PROMPT:
Each entry below must appear in the answer exactly as written.

Stored items
Relaxed crystal structures

Ir3Ga2S2 (R-3m), relaxed in r2SCAN+rVV10:
{"group": "R-3m", "cell": {"a": 5.53, "c": 12.643}, "sites": [["Ir", "9d", 0.5, 0, 0.5], ["Ga", "3a", 0, 0, 0], ["Ga", "3b", 0, 0, 0.5], ["S", "6c", 0, 0, 0.2959]]}

Os2TaGa (Fm-3m), relaxed in PBEsol:
{"group": "Fm-3m", "cell": {"a": 6.179}, "sites": [["Ta", "4a", 0, 0, 0], ["Ga", "4b", 0.5, 0.5, 0.5], ["Os", "8c", 0.25, 0.25, 0.25]]}

Ir6Ga2B (Fm-3m), relaxed in r2SCAN+rVV10:
{"group": "Fm-3m", "cell": {"a": 7.875}, "sites": [["B", "4a", 0, 0, 0], ["Ga", "8c", 0.25, 0.25, 0.25], ["Ir", "24e", 0.2586, 0, 0]]}

Ir6Ga2B (I4/m), relaxed in r2SCAN+rVV10:
{"group": "I4/m", "cell": {"a": 5.501, "c": 8.045}, "sites": [["Ir", "4e", 0, 0, 0.2581], ["Ir", "8h", 0.2011, 0.3158, 0], ["Ga", "4d", 0, 0.5, 0.25], ["B", "2a", 0, 0, 0]]}

ScIr2Ga (Fm-3m), relaxed in r2SCAN+rVV10:
{"group": "Fm-3m", "cell": {"a": 6.194}, "sites": [["Sc", "4a", 0, 0, 0], ["Ga", "4b", 0.5, 0.5, 0.5], ["Ir", "8c", 0.25, 0.25, 0.25]]}

Ir2GaAl (Fm-3m), relaxed in r2SCAN+rVV10:
{"group": "Fm-3m", "cell": {"a": 6.001}, "sites": [["Al", "4a", 0, 0, 0], ["Ga", "4b", 0.5, 0.5, 0.5], ["Ir", "8c", 0.25, 0.25, 0.25]]}

Ru2GaAl (Fm-3m), relaxed in r2SCAN+rVV10:
{"group": "Fm-3m", "cell": {"a": 5.965}, "sites": [["Al", "4a", 0, 0, 0], ["Ga", "4b", 0.5, 0.5, 0.5], ["Ru", "8c", 0.25, 0.25, 0.25]]}

Ir2HfGa (Fm-3m), relaxed in PBEsol:
{"group": "Fm-3m", "cell": {"a": 6.287}, "sites": [["Hf", "4a", 0, 0, 0], ["Ga", "4b", 0.5, 0.5, 0.5], ["Ir", "8c", 0.25, 0.25, 0.25]]}

Ir2HfGa (I4/mmm), relaxed in PBEsol:
{"group": "I4/mmm", "cell": {"a": 4.161, "c": 7.107}, "sites": [["Hf", "2a", 0, 0, 0], ["Ga", "2b", 0, 0, 0.5], ["Ir", "4d", 0, 0.5, 0.25]]}

HfRuIr2Ga2 (P-3m1), relaxed in r2SCAN+rVV10:
{"group": "P-3m1", "cell": {"a": 4.376, "c": 5.315}, "sites": [["Hf", "1a", 0, 0, 0], ["Ru", "1b", 0, 0, 0.5], ["Ir", "2d", "1/3", "2/3", 0.1812], ["Ga", "2d", "1/3", "2/3", 0.6684]]}

HfRu2Ir2Ga3 (R3m), relaxed in r2SCAN+rVV10:
{"group": "R3m", "cell": {"a": 4.342, "c": 21.048}, "sites": [["Hf", "3a", 0, 0, 0], ["Ir", "3a", 0, 0, 0.1281], ["Ga", "3a", 0, 0, 0.2511], ["Ru", "3a", 0, 0, 0.379], ["Ga", "3a", 0, 0, 0.5003], ["Ir", "3a", 0, 0, 0.6215], ["Ga", "3a", 0, 0, 0.7494], ["Ru", "3a", 0, 0, 0.8723]]}

HfOs2Ir2Ga3 (R3m), relaxed in PBEsol:
{"group": "R3m", "cell": {"a": 4.357, "c": 21.117}, "sites": [["Hf", "3a", 0, 0, 0], ["Ir", "3a", 0, 0, 0.1285], ["Ga", "3a", 0, 0, 0.2516], ["Os", "3a", 0, 0, 0.3793], ["Ga", "3a", 0, 0, 0.5005], ["Ir", "3a", 0, 0, 0.6213], ["Ga", "3a", 0, 0, 0.7488], ["Os", "3a", 0, 0, 0.872]]}

HfRu2Ir2Ga2Al (R3m), relaxed in r2SCAN+rVV10:
{"group": "R3m", "cell": {"a": 4.33, "c": 21.084}, "sites": [["Hf", "3a", 0, 0, 0], ["Ir", "3a", 0, 0, 0.128], ["Ga", "3a", 0, 0, 0.2501], ["Ru", "3a", 0, 0, 0.3788], ["Al", "3a", 0, 0, 0.5003], ["Ir", "3a", 0, 0, 0.6214], ["Ga", "3a", 0, 0, 0.7504], ["Ru", "3a", 0, 0, 0.8726]]}

HfRu2Ir2Ga3 (P-4m2), relaxed in r2SCAN+rVV10:
{"group": "P-4m2", "cell": {"a": 4.314, "c": 6.145}, "sites": [["Hf", "1a", 0, 0, 0], ["Ga", "1b", 0.5, 0.5, 0], ["Ga", "1c", 0.5, 0.5, 0.5], ["Ga", "1d", 0, 0, 0.5], ["Ru", "2g", 0, 0.5, 0.2634], ["Ir", "2g", 0, 0.5, 0.7389]]}

HfRu2Ir2Ga3 (I-42d), relaxed in r2SCAN+rVV10:
{"group": "I-42d", "cell": {"a": 6.106, "c": 12.265}, "sites": [["Hf", "4a", 0, 0, 0], ["Ga", "4b", 0, 0, 0.5], ["Ga", "8c", 0, 0, 0.2416], ["Ru", "8d", 0.2652, 0.25, 0.125], ["Ir", "8d", 0.7352, 0.25, 0.125]]}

SOLUTION BELOW:
Relaxed crystal structures

Ir3Ga2S2 (R-3m), relaxed in r2SCAN+rVV10:
{"group": "R-3m", "cell": {"a": 5.53, "c": 12.643}, "sites": [["Ir", "9d", 0.5, 0, 0.5], ["Ga", "3a", 0, 0, 0], ["Ga", "3b", 0, 0, 0.5], ["S", "6c", 0, 0, 0.2959]]}

Os2TaGa (Fm-3m), relaxed in PBEsol:
{"group": "Fm-3m", "cell": {"a": 6.179}, "sites": [["Ta", "4a", 0, 0, 0], ["Ga", "4b", 0.5, 0.5, 0.5], ["Os", "8c", 0.25, 0.25, 0.25]]}

Ir6Ga2B (Fm-3m), relaxed in r2SCAN+rVV10:
{"group": "Fm-3m", "cell": {"a": 7.875}, "sites": [["B", "4a", 0, 0, 0], ["Ga", "8c", 0.25, 0.25, 0.25], ["Ir", "24e", 0.2586, 0, 0]]}

Ir6Ga2B (I4/m), relaxed in r2SCAN+rVV10:
{"group": "I4/m", "cell": {"a": 5.501, "c": 8.045}, "sites": [["Ir", "4e", 0, 0, 0.2581], ["Ir", "8h", 0.2011, 0.3158, 0], ["Ga", "4d", 0, 0.5, 0.25], ["B", "2a", 0, 0, 0]]}

ScIr2Ga (Fm-3m), relaxed in r2SCAN+rVV10:
{"group": "Fm-3m", "cell": {"a": 6.194}, "sites": [["Sc", "4a", 0, 0, 0], ["Ga", "4b", 0.5, 0.5, 0.5], ["Ir", "8c", 0.25, 0.25, 0.25]]}

Ir2GaAl (Fm-3m), relaxed in r2SCAN+rVV10:
{"group": "Fm-3m", "cell": {"a": 6.001}, "sites": [["Al", "4a", 0, 0, 0], ["Ga", "4b", 0.5, 0.5, 0.5], ["Ir", "8c", 0.25, 0.25, 0.25]]}

Ru2GaAl (Fm-3m), relaxed in r2SCAN+rVV10:
{"group": "Fm-3m", "cell": {"a": 5.965}, "sites": [["Al", "4a", 0, 0, 0], ["Ga", "4b", 0.5, 0.5, 0.5], ["Ru", "8c", 0.25, 0.25, 0.25]]}

Ir2HfGa (Fm-3m), relaxed in PBEsol:
{"group": "Fm-3m", "cell": {"a": 6.287}, "sites": [["Hf", "4a", 0, 0, 0], ["Ga", "4b", 0.5, 0.5, 0.5], ["Ir", "8c", 0.25, 0.25, 0.25]]}

Ir2HfGa (I4/mmm), relaxed in PBEsol:
{"group": "I4/mmm", "cell": {"a": 4.161, "c": 7.107}, "sites": [["Hf", "2a", 0, 0, 0], ["Ga", "2b", 0, 0, 0.5], ["Ir", "4d", 0, 0.5, 0.25]]}

HfRuIr2Ga2 (P-3m1), relaxed in r2SCAN+rVV10:
{"group": "P-3m1", "cell": {"a": 4.376, "c": 5.315}, "sites": [["Hf", "1a", 0, 0, 0], ["Ru", "1b", 0, 0, 0.5], ["Ir", "2d", "1/3", "2/3", 0.1812], ["Ga", "2d", "1/3", "2/3", 0.6684]]}

HfRu2Ir2Ga3 (R3m), relaxed in r2SCAN+rVV10:
{"group": "R3m", "cell": {"a": 4.342, "c": 21.048}, "sites": [["Hf", "3a", 0, 0, 0], ["Ir", "3a", 0, 0, 0.1281], ["Ga", "3a", 0, 0, 0.2511], ["Ru", "3a", 0, 0, 0.379], ["Ga", "3a", 0, 0, 0.5003], ["Ir", "3a", 0, 0, 0.6215], ["Ga", "3a", 0, 0, 0.7494], ["Ru", "3a", 0, 0, 0.8723]]}

HfOs2Ir2Ga3 (R3m), relaxed in PBEsol:
{"group": "R3m", "cell": {"a": 4.357, "c": 21.117}, "sites": [["Hf", "3a", 0, 0, 0], ["Ir", "3a", 0, 0, 0.1285], ["Ga", "3a", 0, 0, 0.2516], ["Os", "3a", 0, 0, 0.3793], ["Ga", "3a", 0, 0, 0.5005], ["Ir", "3a", 0, 0, 0.6213], ["Ga", "3a", 0, 0, 0.7488], ["Os", "3a", 0, 0, 0.872]]}

HfRu2Ir2Ga2Al (R3m), relaxed in r2SCAN+rVV10:
{"group": "R3m", "cell": {"a": 4.33, "c": 21.084}, "sites": [["Hf", "3a", 0, 0, 0], ["Ir", "3a", 0, 0, 0.128], ["Ga", "3a", 0, 0, 0.2501], ["Ru", "3a", 0, 0, 0.3788], ["Al", "3a", 0, 0, 0.5003], ["Ir", "3a", 0, 0, 0.6214], ["Ga", "3a", 0, 0, 0.7504], ["Ru", "3a", 0, 0, 0.8726]]}

HfRu2Ir2Ga3 (P-4m2), relaxed in r2SCAN+rVV10:
{"group": "P-4m2", "cell": {"a": 4.314, "c": 6.145}, "sites": [["Hf", "1a", 0, 0, 0], ["Ga", "1b", 0.5, 0.5, 0], ["Ga", "1c", 0.5, 0.5, 0.5], ["Ga", "1d", 0, 0, 0.5], ["Ru", "2g", 0, 0.5, 0.2634], ["Ir", "2g", 0, 0.5, 0.7389]]}

HfRu2Ir2Ga3 (I-42d), relaxed in r2SCAN+rVV10:
{"group": "I-42d", "cell": {"a": 6.106, "c": 12.265}, "sites": [["Hf", "4a", 0, 0, 0], ["Ga", "4b", 0, 0, 0.5], ["Ga", "8c", 0, 0, 0.2416], ["Ru", "8d", 0.2652, 0.25, 0.125], ["Ir", "8d", 0.7352, 0.25, 0.125]]}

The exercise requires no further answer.